▸ **What needs to be done**: Using the entries that follow, report the number of lines that include the string "tetragonal", without any other text.
= Beginning of Section =
Computed values

ruthenium aluminide [R$\bar{3}$m, rhombohedral], Ga$_\text{Al}$ center, -1.5% biaxial strain in the (111) plane, 1/16 doping
functional: PBE
remark: doubtful: it includes the strain energy of another functional's geometry
energy of substitution: 0.74 eV

Al$_{4}$P$_{3}$Sb [R3m, rhombohedral], Ge$_\text{Al}$ center (site 4 of 4), 1 of 16 replaced
functional: MACE-MPA-0 (machine-learned potential)
energy of substitution: 1.72 eV

Na3OCl [Pm-3m], Se substituting for Cl, 1 in 8
functional: PBE
remark: doubtful: it includes the strain energy of another functional's geometry
energy of substitution: 2.41 eV

Pt$_{6}$GaBi [P4/mmm, tetragonal], Ge$_\text{Ga}$ center, 1 of 4 replaced
functional: PBE
energy of substitution: 0.75 eV

ZrAg$_{5}$Sn$_{2}$ [Pmm2, orthorhombic], Bi$_\text{Sn}$ center (site 1 of 2), 1 of 8 replaced
functional: LDA
remark: doubtful: it includes the strain energy of another functional's geometry
energy of substitution: 0.77 eV

wurtzite ZnS [P63mc], As substituting for S, 1 in 18
functional: PBE
energy of substitution: 2.58 eV

In2Ga2As3Sb [R3m], Fe substituting for Ga (site 2 of 2), 1 in 8
functional: r2SCAN
remark: doubtful: it includes the strain energy of another functional's geometry
energy of substitution: 1.61 eV

B2NAs [P-4m2], S substituting for As, 1 in 8
functional: PET-OMat-S (machine-learned potential)
energy of substitution: -0.59 eV

Ba$_{2}$ZrSnO$_{6}$ [P4/mmm, tetragonal], Sr$_\text{Ba}$ center, 1 of 6 replaced
functional: PBEsol
energy of substitution: 0.25 eV

magnesium sulfide [P6$_{3}$mc, hexagonal], In$_\text{Mg}$ center (site 1 of 2), 1 of 16 replaced
functional: LDA
remark: doubtful: it includes the strain energy of another functional's geometry
energy of substitution: 2.97 eV

ZrTiAs$_{2}$ [P$\bar{6}$m2, hexagonal], Sn$_\text{As}$ center (next to 6 Zr), 1 of 16 replaced
functional: PBEsol
energy of substitution: 1.76 eV

Sn$_{2}$CSi [P$\bar{4}$m2, tetragonal], Ga$_\text{Sn}$ center, 1 of 16 replaced
functional: LAK
remark: doubtful: it includes the strain energy of another functional's geometry
energy of substitution: -0.16 eV

BaZrAg2Sb4 [P4mm], Hf substituting for Zr, 1 in 4
functional: PET-MAD-S 1.6 (machine-learned potential)
energy of substitution: 0.64 eV

Mg3ZnO4 [Pm-3m], Ag substituting for Zn, 1 in 4
functional: PBE
remark: doubtful: it includes the strain energy of another functional's geometry
energy of substitution: 3.40 eV

Pb$_{2}$SnS$_{3}$ [P$\bar{3}$m1, trigonal], Au$_\text{Pb}$ center, 1 of 8 replaced
functional: PET-OMat-S (machine-learned potential)
energy of substitution: 1.65 eV

rock-salt zirconium carbide, Ta$_\text{Zr}$ center, 1 of 16 replaced
functional: LDA
remark: doubtful: it includes the strain energy of another functional's geometry
energy of substitution: 0.21 eV

WTiSi2 [P-6m2], Mo substituting for W, 1 in 9
functional: r2SCAN
remark: doubtful: it includes the strain energy of another functional's geometry
energy of substitution: -0.41 eV

Al$_{2}$Cu [P$\bar{3}$m1, trigonal], Sn$_\text{Al}$ center, 1 of 18 replaced
functional: PBE
remark: doubtful: it includes the strain energy of another functional's geometry
energy of substitution: 0.88 eV

Hf$_{3}$Ge$_{3}$N$_{8}$ [R3, rhombohedral], S$_\text{N}$ center (next to 3 Ge), 1 of 16 replaced
functional: PET-OMat-S (machine-learned potential)
energy of substitution: -0.36 eV

orthorhombic barium bromide [Pnma, orthorhombic], Se$_\text{Br}$ center (3-fold site), 1 of 16 replaced
functional: SevenNet-0+D3(BJ) (machine-learned potential)
energy of substitution: 2.26 eV

BiSbSe2Br2 [P21/m], As substituting for Se (next to 3 Sb), 1 in 8
functional: vdW-DF
energy of substitution: 1.39 eV

Be$_{3}$CuO$_{4}$ [Amm2, orthorhombic], F$_\text{O}$ center (next to 4 Be), 1 of 16 replaced
functional: SevenNet-0 (machine-learned potential)
energy of substitution: -1.39 eV

Ta3AlC2 [P63/mmc], Si substituting for Al, 1 in 8
functional: PBE
remark: doubtful: it includes the strain energy of another functional's geometry
energy of substitution: 0.40 eV

Pd$_{2}$Al$_{3}$ [C2/m, monoclinic], Au$_\text{Pd}$ center, -1.5% biaxial strain in the (11$\bar{2}$0) plane, 1/12 doping
functional: PBE
remark: doubtful: it includes the strain energy of another functional's geometry
energy of substitution: 0.91 eV

molybdenum monoboride [C2/c, monoclinic], W$_\text{Mo}$ center, 1 of 14 replaced
functional: SevenNet-l3i5 (machine-learned potential)
energy of substitution: 0.18 eV

GeSb$_{2}$Se$_{4}$ [R3m, rhombohedral], As$_\text{Se}$ center (next to 3 Ge), 1 of 16 replaced
functional: rev-vdW-DF2
energy of substitution: 0.98 eV

CdTe [P3m1], Al substituting for Cd, 1 in 18
functional: PET-OMat-S (machine-learned potential)
energy of substitution: 0.34 eV

GeSi7 [R3m], Co substituting for Si (site 7 of 7), 1 in 28
functional: MACE-MPA-0 (machine-learned potential)
energy of substitution: 1.18 eV

Mo3ReS8 [Pmm2], I substituting for S (site 1 of 4), 1 in 16
functional: PET-OMAD-S (machine-learned potential)
remark: doubtful: it includes the strain energy of another functional's geometry
energy of substitution: 1.61 eV

NaAlSi [P4/nmm, tetragonal], Sn$_\text{Al}$ center, 1 of 8 replaced
functional: PBE
remark: doubtful: it includes the strain energy of another functional's geometry
energy of substitution: 0.93 eV

GaAlSb2 [Cm], Cd substituting for Al, under -1.5% of biaxial strain in the (11-20) plane, 1 in 8
functional: PBE
energy of substitution: 0.66 eV

In$_{2}$PSb [R3m, rhombohedral], Si$_\text{In}$ center (next to 3 P and 1 Sb), 1 of 14 replaced
functional: PBE
energy of substitution: 1.31 eV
= End of Section =
▸ **Task output**: 4